— Problem to solve —
In the records that follow, the lines from the one containing "15. V₂Pd₂C in" to the one containing "19. KLi2VS4 in", inclusive, are to be given again exactly.
*** Opening of Input data ***
Simulation summary

PBEsol predicts that lithium substituting for nickel (Li_Ni) in D019 Ni3Sn (1 in every 18 substituted) has a DOS near E_F (about ±0.4 eV) of 0.756 states/eV per atom. r2SCAN0 gives a neutral oxygen vacancy (V_O) (site 2 of 8) in monoclinic Al2TaNbO8 [Cm, no. 8] (supercell size: 36 atoms) a theoretical electronic gap between occupied and empty levels of 3.264 eV. HSE03 predicts that the (0 1 0) facet of orthorhombic NbPd2 [Immm, no. 71] (11.7 Å thick layer) has an E_vac − E_F of 4.26 eV. vdW-DF2 gives a neutral Li interstitial in In2Ga3As4Sb [I-4m2] (30-atom cell, from the pure elements) (remark: doubtful: it includes the strain energy of another functional's geometry) an energy of formation of 0.27 eV. PBEsol predicts that KInS2 [Pna21] has a ΔE_f of -0.94 eV atom⁻¹. LDA predicts that the (1 0 0) facet of tetragonal TaNb8 [I4/mmm, no. 139] (19.6 Å thick layer) has an E_vac − E_F of 3.36 eV. HSE06 predicts that copper substituting for tantalum (Cu_Ta) in tetragonal tantalum arsenide [I4_1md, no. 109] (1 in every 18 substituted) has a theoretical electronic gap between occupied and empty levels of 0.000 eV. HSE06 gives triclinic Mg4SnGe3N8 [P1, no. 1] a cell volume per atom of 12.2 Å³/atom. PET-OMat-S+D3(BJ) (machine-learned potential) gives zirconium substituting for magnesium (Zr_Mg) in ringwoodite (magnesium orthosilicate) (1 in every 8 substituted) a ΔE_sub of 2.91 eV. r2SCAN predicts that zinc substituting for indium (Zn_In) in tetragonal Ir5In2Sn5 [I4mm, no. 107] (1 in every 6 substituted) (remark: doubtful: the average over energy may be far from the value at the Fermi level itself, and can even change the other way) has a DOS near E_F (about ±0.4 eV) of 0.379 states/eV per atom. PBEsol predicts that tetragonal Ti2Pt12ZnGa [I4/mmm, no. 139] has a DOS near E_F (about ±0.4 eV) of 0.538 states/eV per atom and a formation energy referenced to the P4/mmm phases of TiPt6Ga and TiPt6Zn of -1.725 meV atom⁻¹. HSE06 predicts that neutral hydrogen in an interstitial position (H_i) in cubic NbRhCo4 [F-43m, no. 216] (24-atom supercell, referenced to the pure elements) (remark: doubtful: it includes the strain energy of another functional's geometry) has an energy of formation of -0.23 eV. PET-OMat-S (machine-learned potential) gives cubic dinickel boride [Fm-3m, no. 225] a lowest optical-branch frequency at the BZ center (negative for an imaginary mode) of 310.2 cm-1. r2SCAN+SOC predicts that the (11-20) facet of hexagonal V4AuAsN2 [P-6m2, no. 187] (6.0 Å thick layer) has an E_vac − E_F of 4.34 eV. rev-vdW-DF2 gives triclinic SnPb2O4 [P1, no. 1] a ΔE_f of -1.33 eV atom⁻¹. r2SCAN gives Ga substituting for Ge (site 1 of 2) in Fe2AlGe [Pm-3m] (1 in 8) (remark: doubtful) a degree of spin polarisation around E_F of -24.51 %, a total spin moment per cell of 3.998 Bohr magnetons and a largest on-site spin moment of 1.213 Bohr magnetons. HSE06 predicts that P substituting for O (next to 1 Nb and 2 Sc) in wolframite-type ScNbO4 [P2/c] (1 in 16) has a theoretical electronic gap between occupied and empty levels of 1.360 eV, a total spin moment per cell of 1 Bohr magnetons and a largest on-site spin moment of 0.264 Bohr magnetons. r2SCAN+SOC gives the (11-20) surface of Ta2NbWC3 [R3m] (7.7 Å film) a DOS near E_F (about ±0.2 eV) of 0.579 states/eV per atom. LDA gives orthorhombic Mg2ZnO3 [Cmmm, no. 65] (remark: doubtful: it includes the strain energy of another functional's geometry) a ΔE_f of -2.63 eV atom⁻¹. PBEsol gives FePt2Ni [I-4m2] (remark: without LO-TO splitting) a top zone-centre optical mode of 205 cm-1. HSE06 gives the (1 0 0) facet of monoclinic Pd8Cu3 [C2/m, no. 12] (8.3 Å thick layer) a DOS near E_F (about ±0.2 eV) of 0.637 states/eV per atom. r2SCAN predicts that the (1 1 0) facet of tetragonal Mg3Ir2Ag [P4/mmm, no. 123] (6.7 Å thick layer) has a surface energy σ of 1.66 J/m2. r2SCAN gives silicon substituting for platinum (Si_Pt) in L12 Fe3Pt (1 in every 8 substituted) a ΔE_sub of 0.31 eV. HSE06 gives the (11-20) facet of rhombohedral RbTmO2 [R-3m, no. 166] (3.4 Å thick layer) a magnetization M of 0.50 μB per atom.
Simulation summary

1. Ti3PdIn2 in P4/mmm: r2SCAN size of the In NMR quadrupolar coupling C_Q 244 MHz, highest NQR transition frequency for In 40.6 MHz
2. MgPd₈In₂ in C2/m, No. 12: r2SCAN size of the In NMR quadrupolar coupling C_Q 87.7 MHz, highest NQR transition frequency for In 14.4 MHz
3. Cs₃AuHCl in P2₁/m, No. 11: r2SCAN+rVV10 size of the Cl NMR quadrupolar coupling C_Q 0.315 MHz, highest NQR transition frequency for Cl 0.162 MHz
4. Ba₂Pt₄GaSn₃ in P-4m2, No. 115: r2SCAN size of the Ga NMR quadrupolar coupling C_Q 1.63 MHz, highest NQR transition frequency for Ga 0.813 MHz
5. Y₃CuGa₃Ge₂ in P-62m, No. 189: r2SCAN size of the Ge NMR quadrupolar coupling C_Q 55.6 MHz, highest NQR transition frequency for Ge 9.27 MHz
6. Mo₂Cr₃B₂ in C2/m, No. 12: r2SCAN size of the B NMR quadrupolar coupling C_Q 0.210 MHz, highest NQR transition frequency for B 0.106 MHz
7. BaCuScTeS₂ in Cmcm, No. 63: r2SCAN+rVV10 size of the Cu NMR quadrupolar coupling C_Q 12.7 MHz, highest NQR transition frequency for Cu 6.67 MHz, principal component of the electric field gradient at the scandium site 1.21 ×10²¹ V/m², Sc-site field-gradient asymmetry parameter 0.89, size of the Sc NMR quadrupolar coupling C_Q 6.41 MHz, highest NQR transition frequency for Sc 1.26 MHz
8. Rb2TcOCl5 in I4mm: r2SCAN+rVV10 size of the Tc NMR quadrupolar coupling C_Q 54.6 MHz, highest NQR transition frequency for Tc 9.10 MHz, principal component of the electric field gradient at the oxygen site -6.41 ×10²¹ V/m², O-site field-gradient asymmetry parameter 0.00, size of the O NMR quadrupolar coupling C_Q 3.97 MHz, highest NQR transition frequency for O 1.19 MHz
9. K2Ti2Sn2O7 in P-3m1: r2SCAN size of the Ti NMR quadrupolar coupling C_Q 20.9 MHz, highest NQR transition frequency for Ti 4.49 MHz, principal component of the electric field gradient at the tin site -25.9 ×10²¹ V/m², Sn-site field-gradient asymmetry parameter 0.00
10. C₆H₅ClN₂O in P2₁/c, No. 14: r2SCAN+rVV10 size of the Cl NMR quadrupolar coupling C_Q 69.2 MHz, highest NQR transition frequency for Cl 34.8 MHz
11. MgZr₂Co₂ in P4/mbm, No. 127: r2SCAN size of the Zr NMR quadrupolar coupling C_Q 22.0 MHz, highest NQR transition frequency for Zr 6.46 MHz, principal component of the electric field gradient at the cobalt site 3.43 ×10²¹ V/m², Co-site field-gradient asymmetry parameter 0.03, size of the Co NMR quadrupolar coupling C_Q 34.9 MHz, highest NQR transition frequency for Co 7.47 MHz
12. Ca₈MgGa₂ in Immm, No. 71: r2SCAN size of the Ga NMR quadrupolar coupling C_Q 21.8 MHz, highest NQR transition frequency for Ga 11.0 MHz
13. La4ZrP5 in I4: r2SCAN+rVV10 size of the Zr NMR quadrupolar coupling C_Q 35.2 MHz, highest NQR transition frequency for Zr 10.6 MHz
14. TiAuAl in P63/mmc: r2SCAN size of the Al NMR quadrupolar coupling C_Q 12.0 MHz, highest NQR transition frequency for Al 3.60 MHz
15. V₂Pd₂C in R-3m, No. 166: r2SCAN size of the Pd NMR quadrupolar coupling C_Q 151 MHz, highest NQR transition frequency for Pd 45.4 MHz, principal component of the electric field gradient at the carbon site 0.41 ×10²¹ V/m², C-site field-gradient asymmetry parameter 0.00
16. BaSrYBiO6 in F-43m: r2SCAN size of the O NMR quadrupolar coupling C_Q 4.22 MHz, highest NQR transition frequency for O 1.25 MHz
17. MnCrO₄ in P2/c, No. 13: r2SCAN+U size of the Cr NMR quadrupolar coupling C_Q 21.2 MHz, highest NQR transition frequency for Cr 10.8 MHz
18. ordered Hf₂In₀.₅Al₀.₅C in P-3m1, No. 164: r2SCAN size of the Al NMR quadrupolar coupling C_Q 18.7 MHz, highest NQR transition frequency for Al 5.60 MHz
19. KLi2VS4 in Ama2: r2SCAN+rVV10 size of the V NMR quadrupolar coupling C_Q 1.66 MHz, highest NQR transition frequency for V 0.331 MHz
20. CaZrNbIr₂ in I-4m2, No. 119: r2SCAN size of the Zr NMR quadrupolar coupling C_Q 50.1 MHz, highest NQR transition frequency for Zr 15.0 MHz, principal component of the electric field gradient at the niobium site 8.35 ×10²¹ V/m², Nb-site field-gradient asymmetry parameter 0.00, size of the Nb NMR quadrupolar coupling C_Q 64.6 MHz, highest NQR transition frequency for Nb 10.8 MHz
21. KHC5O4S2 in P21/c: r2SCAN+rVV10 size of the H NMR quadrupolar coupling C_Q 0.063 MHz, highest NQR transition frequency for H 0.054 MHz
22. BaPtNpO₆ in P312, No. 149: r2SCAN size of the O NMR quadrupolar coupling C_Q 6.66 MHz, highest NQR transition frequency for O 1.94 MHz
23. Au4Zn2In in Cmcm: r2SCAN size of the In NMR quadrupolar coupling C_Q 357 MHz, highest NQR transition frequency for In 59.0 MHz
24. Cs2NaTlSb2 in Ibam: r2SCAN+rVV10 size of the Sb NMR quadrupolar coupling C_Q 374 MHz, highest NQR transition frequency for Sb 112 MHz
25. LaMg₂Pd₂Ga₂ in R-3m, No. 166: r2SCAN size of the Mg NMR quadrupolar coupling C_Q 0.503 MHz, highest NQR transition frequency for Mg 0.151 MHz, principal component of the electric field gradient at the palladium site 9.90 ×10²¹ V/m², Pd-site field-gradient asymmetry parameter 0.00, size of the Pd NMR quadrupolar coupling C_Q 158 MHz, highest NQR transition frequency for Pd 47.4 MHz
26. TlCaIO₆ in P-31c, No. 163: r2SCAN size of the O NMR quadrupolar coupling C_Q 8.43 MHz, highest NQR transition frequency for O 2.35 MHz
27. LuSc(BO₃)₂ in R-3, No. 148: r2SCAN size of the Sc NMR quadrupolar coupling C_Q 9.10 MHz, highest NQR transition frequency for Sc 1.95 MHz, principal component of the electric field gradient at the boron site 2.75 ×10²¹ V/m², B-site field-gradient asymmetry parameter 0.00, size of the B NMR quadrupolar coupling C_Q 2.70 MHz, highest NQR transition frequency for B 1.35 MHz
28. CoZn2Si in P63/mmc: r2SCAN size of the Zn NMR quadrupolar coupling C_Q 3.89 MHz, highest NQR transition frequency for Zn 1.17 MHz, principal component of the electric field gradient at the silicon site 7.16 ×10²¹ V/m², Si-site field-gradient asymmetry parameter 0.00
29. Sc₃Ni₂Ga in P4/mmm, No. 123: r2SCAN size of the Ga NMR quadrupolar coupling C_Q 15.6 MHz, highest NQR transition frequency for Ga 7.78 MHz
30. Ba₂LuUO₆ in I4/m, No. 87: r2SCAN+U size of the Lu NMR quadrupolar coupling C_Q 12.7 MHz, highest NQR transition frequency for Lu 2.71 MHz
31. ordered VW₂.₅Mo₀.₅ in Pbam, No. 55: r2SCAN size of the Mo NMR quadrupolar coupling C_Q 1.22 MHz, highest NQR transition frequency for Mo 0.345 MHz
32. BiNbO₄ in Cmc2₁, No. 36: r2SCAN size of the Nb NMR quadrupolar coupling C_Q 34.5 MHz, highest NQR transition frequency for Nb 5.68 MHz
*** Close of Input data ***
— Exercise response —
15. V₂Pd₂C in R-3m, No. 166: r2SCAN size of the Pd NMR quadrupolar coupling C_Q 151 MHz, highest NQR transition frequency for Pd 45.4 MHz, principal component of the electric field gradient at the carbon site 0.41 ×10²¹ V/m², C-site field-gradient asymmetry parameter 0.00
16. BaSrYBiO6 in F-43m: r2SCAN size of the O NMR quadrupolar coupling C_Q 4.22 MHz, highest NQR transition frequency for O 1.25 MHz
17. MnCrO₄ in P2/c, No. 13: r2SCAN+U size of the Cr NMR quadrupolar coupling C_Q 21.2 MHz, highest NQR transition frequency for Cr 10.8 MHz
18. ordered Hf₂In₀.₅Al₀.₅C in P-3m1, No. 164: r2SCAN size of the Al NMR quadrupolar coupling C_Q 18.7 MHz, highest NQR transition frequency for Al 5.60 MHz
19. KLi2VS4 in Ama2: r2SCAN+rVV10 size of the V NMR quadrupolar coupling C_Q 1.66 MHz, highest NQR transition frequency for V 0.331 MHz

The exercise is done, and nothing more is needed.